*How to complete this task*
Determine how many lines in the listing below include "cell", and answer with only that number.

*Records supplied*
{"compound": "SrAl2S4", "space_group": "I422", "method": "EV93", "mean electronic relative permittivity": 4.228, "long-wavelength refractive index (mean over directions)": 2.056, "birefringence (extraordinary less ordinary index)": 0.118}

DFT results

Mo5Ag3Ni2 (Cm), at 10 GPa by DFT (r2SCAN) => near-Fermi-level density of states (DOS, window half-width ≈ 0.2 eV) 0.669 states/eV per atom
WCo3 (Pm-3n), without spin polarization by v2-sregTM => near-Fermi-level density of states (DOS, window half-width ≈ 0.2 eV) 2.166 states/eV per atom
Nb2MoCu (P4/mmm) by LAK => near-Fermi-level density of states (DOS, window half-width ≈ 0.2 eV) 0.805 states/eV per atom, mean magnitude of the group velocity on the Fermi surface 3.578 10⁵ m/s
Ni5PdIn2 (I4/mmm) by DFT (r2SCAN) => near-Fermi-level density of states (DOS, window half-width ≈ 0.2 eV) 0.699 states/eV per atom, spin polarisation of the electronic states near the Fermi level -66.01 %, G_VRH 71.89 GPa, Hill-averaged Young's modulus 188.9 GPa, elastic constant C11 286.3 GPa, elastic constant C12 86.68 GPa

Simulation summary

crystal  symmetry  system  method  remark  shortest Pd–S separation, defect charge +1 [Å]
2H-MoS2  P63/mmc  interstitial Pd  DD-RSH-CAM  this charge state isn't settled  2.21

We ran PBE+U on triclinic Li3CoB3O7 in P-1 and found that its largest spin moment on one atom is 2.730 μB.
We ran GGA-PBEsol on rock-salt LiCl in Fm-3m (+2% biaxial strain in the (001) plane, other dimensions held) and found that its electron effective mass is 0.46 m_e.
We ran GGA-PBEsol on rhombohedral LiAlS2 in R3m and found that its lowest optical phonon at the zone centre (negative if imaginary) is 81.92 cm⁻¹ and its mean electronic relative permittivity is 4.572.
We ran optB86b-vdW on PdS2 in Pbca (remark: doubtful: it includes the strain energy of another functional's geometry) and found that its formation energy is -0.4 eV/atom. In the lab, it shows a formation enthalpy of -81.2 kJ/mol (298 K).
When hexagonal Mg2WB6 in P6/mmm (+2% biaxial strain in the (0001) plane) is calculated with GGA-PBEsol (remark: doubtful), the energy relative to the unstrained cell is 13.43 meV/atom.
We ran GGA-PBE on Sr4Al2PN in Amm2 and found that its formation energy is -0.4 eV/atom.
We ran GGA-PBE on orthorhombic In2AlN2As in Imm2 (on the lattice of In2GaN2As) and found that its calculated band gap is 0.0 eV.
We ran LDA on tetragonal HfNbS4 in I-4m2 (at 5 GPa) and found that its density of states within about 0.2 eV of the Fermi level is 0.340 states/eV per atom.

DFT results

gaseous As(O)H2, name: dihydridooxoarsenic / ωB97M-V//ωB97X-D3(BJ) (remark: spin-contaminated) / energy of the relaxed cation relative to the cation at the neutral geometry -1.01 eV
Calculated properties

1. CrTi4Se8 in R-3m: r2SCAN mean Bader charge on chromium atoms 1.16 e, mean Bader charge on titanium atoms 1.67 e, mean Bader charge on selenium atoms -0.98 e
2. Mg3Au2In in Pmc21: r2SCAN mean Bader charge on magnesium atoms 1.55 e, mean Bader charge on gold atoms -2.40 e, mean Bader charge on indium atoms 0.16 e
3. Ag4HfF10 in I4/m: r2SCAN mean Bader charge on silver atoms 1.09 e, mean Bader charge on hafnium atoms 2.94 e, mean Bader charge on fluorine atoms -0.73 e
4. CdPdCl4 in P21/c: r2SCAN+rVV10 mean Bader charge on cadmium atoms 1.21 e, mean Bader charge on palladium atoms 0.70 e, mean Bader charge on chlorine atoms -0.48 e
5. C11H13NO in P21: r2SCAN+rVV10 mean Bader charge on carbon atoms 0.14 e, mean Bader charge on hydrogen atoms 0.07 e, mean Bader charge on oxygen atoms -1.17 e, mean Bader charge on nitrogen atoms -1.34 e
6. KHgF3 in Pm-3m: r2SCAN mean Bader charge on potassium atoms 0.93 e, mean Bader charge on mercury atoms 1.32 e, mean Bader charge on fluorine atoms -0.75 e
7. ScCu2Zn in Fm-3m: r2SCAN mean Bader charge on scandium atoms 1.53 e, mean Bader charge on copper atoms -0.67 e, mean Bader charge on zinc atoms -0.18 e
8. CuAl in P21/m: r2SCAN mean Bader charge on copper atoms -1.40 e, mean Bader charge on aluminum atoms 1.40 e
9. Sr4AuSb2 in R-3m: r2SCAN+rVV10 mean Bader charge on strontium atoms 1.34 e, mean Bader charge on gold atoms -1.26 e, mean Bader charge on antimony atoms -2.05 e
10. Li10N3At in P-6m2: r2SCAN mean Bader charge on lithium atoms 0.86 e, mean Bader charge on nitrogen atoms -2.51 e, mean Bader charge on astatine atoms -1.03 e
11. K2CdTe2 in Ibam: r2SCAN+rVV10 mean Bader charge on potassium atoms 0.80 e, mean Bader charge on cadmium atoms 0.51 e, mean Bader charge on tellurium atoms -1.06 e
12. La2Pt3Ga2 in Cmcm: r2SCAN mean Bader charge on lanthanum atoms 1.61 e, mean Bader charge on platinum atoms -1.32 e, mean Bader charge on gallium atoms 0.36 e
13. layered double perovskite La2CuSnO6: r2SCAN+U mean Bader charge on lanthanum atoms 2.16 e, mean Bader charge on copper atoms 1.15 e, mean Bader charge on tin atoms 2.55 e, mean Bader charge on oxygen atoms -1.34 e
14. Li3Mg4Cu in P4/mmm: r2SCAN mean Bader charge on lithium atoms 0.83 e, mean Bader charge on magnesium atoms 0.00 e, mean Bader charge on copper atoms -2.50 e
15. ZrFeAs2 in P4/nmm: r2SCAN mean Bader charge on zirconium atoms 1.65 e, mean Bader charge on iron atoms 0.30 e, mean Bader charge on arsenic atoms -0.98 e
16. Ba3Au3Ga2 in Cmcm: r2SCAN mean Bader charge on barium atoms 1.22 e, mean Bader charge on gold atoms -1.22 e, mean Bader charge on gallium atoms 0.01 e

First-principles data

Crystal; Method; Result
Cr(110) on Zr-ended ZrB2(0001) (aluminium diboride structure); r2SCAN+rVV10; "work of separation W_sep 4.65 J m-2; Wad (capped at 2γ_metal) 4.65 J m-2; Young's contact angle 61 °; interfacial distance 2.56 Å"
ZrMo2 contact to F-terminated diamond(111); DFT (r2SCAN); interface energy per unit area -3.33 J m-2
HfO2(100) (Pca21) on a NiTiO3(10-11) (R-3) substrate; r2SCAN+rVV10; "work of separation W_sep 1.77 J m-2; shortest interatomic distance across the interface 1.96 Å; interface dipole 0.96 eV"
Hg0.3125Cd0.6875S0.75Se0.25/MgSTe (Te fraction 0.375) heterostructure on a (001) Zn0.1875Mg0.8125Se substrate; HSE06 + spin-orbit coupling; "ΔEc (MgS0.625Te0.375 relative to Hg0.3125Cd0.6875S0.75Se0.25) 1.830 eV; ΔEv (Hg0.3125Cd0.6875S0.75Se0.25 relative to MgS0.625Te0.375) -0.355 eV; calculated bandgap of Hg0.3125Cd0.6875S0.75Se0.25 1.251 eV; calculated bandgap of MgS0.625Te0.375 2.725 eV"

First-principles data

## CaWO4 in I41/a, (101) surface, 14.2 Å film
hybrid DFT (HSE06) results
electron affinity: 1.35 eV

## tetragonal KNa4I5(110) surface in I4/mmm, 9.8 Å film
MS-PBEl results
electron affinity: 1.41 eV

## RbTlAu2I4 in I222, (001) surface, 4.3 Å film
hybrid DFT (HSE06) results
electron affinity: 2.51 eV

## monoclinic Li3OsO4(010) surface in C2/m, 5.8 Å film
DFT (PBEsol) results
remark: not the ground state; doubtful: the cell isn't fully relaxed
electron affinity: 4.33 eV

## orthorhombic GaO(010) surface in Immm, 9.9 Å film
r2SCAN+rVV10 results
electron affinity: 2.93 eV

## trigonal CsKCd2Sb2(11-20) surface in P-3m1, 7.2 Å film
PBEsol+D3(BJ) results
electron affinity: 3.22 eV

## orthorhombic TlMnCl3(001) surface in Pnma, 7.2 Å film
DFT (PBEsol) results
electron affinity: 3.68 eV

## orthorhombic NaAuO2(100) surface in Cmcm, 5.4 Å film
DFT (r2SCAN) results
electron affinity: 3.91 eV

## orthorhombic In2Al3Sb5(010) surface in Imm2, 11.1 Å film
DFT (r2SCAN) results
electron affinity: 4.02 eV

## monoclinic CdSnO3(010) surface in P21/m, 9.8 Å film
DFT (LDA) results
electron affinity: 5.31 eV

## rhombohedral MgCdZn3Te5(11-20) surface in R3m, 6.6 Å film
vdW-DF2 results
electron affinity: 3.98 eV

## WMoSSe3 in P21/m, sheet, 4 layers
TM results
electron affinity: 3.81 eV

DFT results

wurtzite aluminum nitride, indium-on-aluminum substitution (In(Al)), 1-in-18 replacement
functional: GGA-PBEsol
lattice constant a: 3.135 Å
lattice constant c: 5.030 Å
mean distance from the doped site to its 4 nearest neighbours: 2.102 Å
change in volume per atom: 2.349 %

zinc sulfide (ZnS) (space group P3m1), bismuth-on-sulfur substitution (Bi(S)), 1-in-18 replacement
functional: GGA-PBE
lattice constant a: 3.872 Å
lattice constant c: 6.402 Å
mean distance from the doped site to its 4 nearest neighbours: 2.638 Å
change in volume per atom: 2.850 %

SnPtSe4 (space group P2/m), In substituting for Sn, 1 in 4
functional: r2SCAN+D3(BJ)
lattice constant a: 5.489 Å
lattice constant b: 3.814 Å
lattice constant c: 6.578 Å
mean distance from the doped site to its 6 nearest neighbours: 2.729 Å
change in volume per atom: -2.957 %

ferroelectric lithium tantalate
functional: GGA-PBE
lattice constant a: 5.192 Å
lattice constant c: 13.92 Å
density: 7.232 g/cm³
mean distance to the nearest neighbour: 1.952 Å
mean distance from Ta to its 6 nearest neighbours: 2.007 Å
observed: a = 5.154, c = 13.784 Å (298 K, melt Ta/Li ratio 1.000), density 7450 kg/m³ (single crystal, trigonal 3m)

InSbTe₃ (space group R3m)
functional: PBE+D3(BJ)
lattice constant a: 4.276 Å
lattice constant c: 29.17 Å
density: 6.680 g/cm³
mean distance to the nearest neighbour: 2.985 Å
mean spacing of the layers: 9.722 Å

TaC, (11-20) film, about 11 Å thick
functional: GGA-PBEsol
lattice constant a: 2.860 Å
lattice constant b: 5.236 Å
mean distance to the nearest neighbour: 2.170 Å
height between the outermost atoms: 8.813 Å

GaAlN2 (space group P3m1), Cd substituting for Al (site 1 of 2), 1 in 8
functional: GGA-PBE
lattice constant a: 3.196 Å
lattice constant c: 10.43 Å
mean distance from the doped site to its 4 nearest neighbours: 2.180 Å
change in volume per atom: 2.944 %

VN (space group P63/mmc)
functional: r²SCAN
lattice constant a: 2.758 Å
lattice constant c: 5.157 Å

gamma-germanium nitride
functional: GGA-PBE
lattice constant a: 8.312 Å
observed: a = 8.213 Å (γ, spinel)

ZrSn₃Se₈ (space group P3̄m1)
functional: r2SCAN+D3(BJ)
lattice constant a: 7.648 Å
lattice constant c: 6.211 Å
density: 5.696 g/cm³
mean distance to the nearest neighbour: 2.707 Å
mean spacing of the layers: 6.211 Å

Nb4CP3 (space group P3m1), S substituting for P (site 3 of 6), 5.56% S
functional: r²SCAN
lattice constant a: 3.324 Å
lattice constant c: 25.01 Å
mean distance from the doped site to its 6 nearest neighbours: 2.652 Å
change in volume per atom: 0.301 %

ordered Sb₂Se₁.₅Te₁.₅, chlorine-on-selenium substitution (Cl(Se)) (6-fold site) in a sheet, 1-in-6 replacement
functional: r²SCAN
lattice constant a: 4.241 Å
lattice constant b: 7.117 Å
height between the outermost atoms: 7.605 Å
mean distance from the doped site to its 6 nearest neighbours: 3.146 Å
change in area per atom: 1.216 %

| compound | space group | case | expt. | theory | calculated electronic band gap [eV] |
|---|---|---|---|---|---|
| MgAl2GeN4 | I-42m | - | - | DD-r²SCANH | 5.51 |
| W2CrSe4Te2 | P3m1 | at 6 GPa | - | HSE06 hybrid DFT | 1.09 |
| InGaSbAs | Cm | at 2 GPa | - | DFT (PBEsol) | 0.00 |
| CdTe2Zn | #160 | (0001) plane strained biaxially by -3%, remaining dimensions unchanged | - | HSE06@PBE | 1.74 |
| Co2PdPt | #123 | NSP calculation | - | LDA (VWN) | 0.00 |
| Cu2Ni | #12 | 16 GPa | - | HSE06 hybrid DFT | 0.00 |
| NiPt5 | #65 | - | - | BEEF-vdW | 0.00 |
| AgCu2In5 | #8 | - | - | HSE06 hybrid DFT | 0.00 |
| FrAgSnCl2F4 | C2 | - | - | r²SCAN+rVV10 | 2.96 |
| NiRu2Sn3 | #65 | using the Fe2NiSn3 cell parameters | - | PBEsol+DMFT | 0.00 |
| SrBi2O4 | C2/m | at 3 GPa | - | HSE06+D3(BJ) | 3.50 |
| Al2SeS | P-6m2 | - | - | rev-vdW-DF2 | 1.22 |
| InN | #216 | strained +2.25% in shear between [110] and [001] | unstrained InN (zincblende, F-43m): band gap = 0.61 eV (direct) | PBEsol+D3(BJ) | 0.00 |
| As4Ga3In4Sb3 | #160 | - | - | AM05 | 0.00 |
| BiBr6CsGe | #149 | - | - | HISS | 3.87 |
| CaCo5 | #191 | - | - | PBEsol+DMFT | 0.00 |
| S4Se2TiZr2 | #156 | - | - | r²SCANh | 0.83 |
| NO2 | #2 | 3 GPa | - | AK13 | 2.84 |
| bromoform (CHBr3) | #173 | - | - | PBE0 | 5.96 |
| InNi2Ti2 | #127 | - | - | LAK | 0.00 |
| GeS6Sn2 | #148 | 4 GPa | - | M06-2X | 4.41 |
| BaO3Ru | #186 | under biaxial strain of -3% in the (10-10) plane | - | r2SCAN meta-GGA | 0.00 |
| Mo2NbPt2Si6 | #8 | - | - | r²SCAN+SOC | 0.00 |
| C10H5ClF2As2OS | P-1 | - | - | PBEsol+D3 | 1.68 |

*Answer to this problem*
3